# [Goal of the exercise]
Below are records; copy every line in them that holds the word "strained".

# [Stored items]

────────────────

Relaxed structures: In0.8125Ga0.1875As/In0.8125Al0.1875As on In0.8125Al0.1875As(001)

Each layer is strained to the substrate's lattice, and an alloy is one quasirandom cell.

Bulk In0.8125Ga0.1875As, strained in its (001) plane (16 As, 3 Ga and 13 In atoms), relaxed in r2SCAN+rVV10:
32
Lattice="8.4952 0 0 0 8.4952 0 0 0 12.0004" pbc="T T T"
Ga 4.266 4.27 0.783
In 8.476 4.265 0.773
In 4.265 8.48 0.782
In 8.47 8.476 0.779
As 2.22 4.25 2.163
As 2.129 0.002 2.279
As 6.276 4.341 2.251
As 6.355 8.394 2.367
In 2.165 2.165 3.75
In 6.334 2.156 3.749
In 2.156 6.335 3.751
Ga 6.33 6.331 3.751
As 8.394 6.355 5.134
As 0.002 2.129 5.221
As 4.25 2.221 5.337
As 4.341 6.275 5.25
Ga 4.27 4.265 6.72
In 8.481 4.265 6.717
In 4.265 8.476 6.727
In 8.476 8.47 6.721
As 2.226 4.262 8.131
As 6.275 4.248 8.16
As 2.133 8.489 8.25
As 6.361 0.001 8.28
In 2.165 6.335 9.743
In 2.167 2.167 9.75
In 6.335 2.164 9.757
In 6.332 6.332 9.75
As 0.001 6.362 11.221
As 8.488 2.133 11.251
As 4.248 6.274 11.341
As 4.262 2.227 11.37

A superlattice of the two layers (5 Al, 48 As, 5 Ga and 38 In atoms), relaxed in r2SCAN:
96
Lattice="8.4952 0 0 0 8.4952 0 0 0 35.9995" pbc="T T T"
In 8.455 4.292 0.743
Ga 4.294 4.298 0.751
In 8.444 8.443 0.752
In 4.287 8.453 0.752
As 2.224 4.278 2.11
As 2.128 8.475 2.227
As 6.278 4.349 2.253
As 6.352 8.386 2.368
In 2.166 2.166 3.691
In 6.337 2.155 3.739
In 2.156 6.336 3.737
Ga 6.33 6.331 3.756
As 8.399 6.355 5.131
As 0.016 2.128 5.197
As 4.335 6.275 5.246
As 4.239 2.22 5.312
Ga 4.265 4.26 6.711
In 8.484 4.259 6.709
In 4.26 8.48 6.72
In 8.48 8.474 6.714
As 2.226 4.26 8.132
As 6.274 4.245 8.155
As 6.361 0.002 8.274
As 2.133 8.489 8.25
In 2.164 6.335 9.747
In 2.167 2.166 9.754
In 6.335 2.164 9.76
In 6.332 6.332 9.754
As 0.003 6.361 11.232
As 8.49 2.133 11.256
As 4.261 2.226 11.375
As 4.245 6.274 11.352
Ga 4.261 4.265 12.798
In 8.48 4.26 12.787
In 4.26 8.484 12.798
In 8.474 8.48 12.793
As 2.22 4.239 14.195
As 2.128 0.015 14.309
As 6.276 4.336 14.261
As 6.356 8.399 14.374
In 2.167 2.164 15.815
In 6.336 2.155 15.769
In 2.156 6.338 15.769
Ga 6.329 6.333 15.752
As 8.385 6.354 17.138
As 8.475 2.128 17.279
As 4.35 6.271 17.256
As 4.277 2.225 17.397
Al 4.293 4.291 18.754
In 8.449 4.288 18.752
In 8.442 8.445 18.755
In 4.29 8.453 18.755
As 2.225 4.279 20.11
As 2.128 8.474 20.23
As 6.269 4.357 20.258
As 6.354 8.387 20.375
In 2.165 2.166 21.693
In 6.336 2.159 21.739
In 2.159 6.336 21.742
Al 6.335 6.335 21.758
As 8.399 6.356 23.13
As 0.015 2.131 23.199
As 4.344 6.268 23.247
As 4.237 2.224 23.317
Al 4.261 4.261 24.714
In 8.484 4.262 24.714
In 4.258 8.477 24.715
In 8.481 8.474 24.713
As 2.227 4.26 26.131
As 6.269 4.246 26.152
As 2.132 8.489 26.249
As 6.361 0.002 26.271
In 2.162 6.336 27.748
In 2.164 2.164 27.752
In 6.335 2.163 27.757
In 6.332 6.333 27.753
As 0.001 6.362 29.233
As 8.489 2.132 29.255
As 4.259 2.227 29.372
As 4.245 6.269 29.352
Al 4.261 4.261 30.791
In 8.477 4.259 30.788
In 4.261 8.485 30.79
In 8.473 8.482 30.792
As 2.223 4.238 32.187
As 2.13 0.016 32.305
As 6.268 4.343 32.256
As 6.354 8.399 32.374
Al 6.336 6.333 33.746
In 2.166 2.167 33.811
In 6.338 2.16 33.762
In 2.158 6.336 33.766
As 8.386 6.357 35.129
As 4.355 6.276 35.244
As 8.475 2.128 35.274
As 4.28 2.226 35.39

────────────────

# [Response box]
Each layer is strained to the substrate's lattice, and an alloy is one quasirandom cell.
Bulk In0.8125Ga0.1875As, strained in its (001) plane (16 As, 3 Ga and 13 In atoms), relaxed in r2SCAN+rVV10:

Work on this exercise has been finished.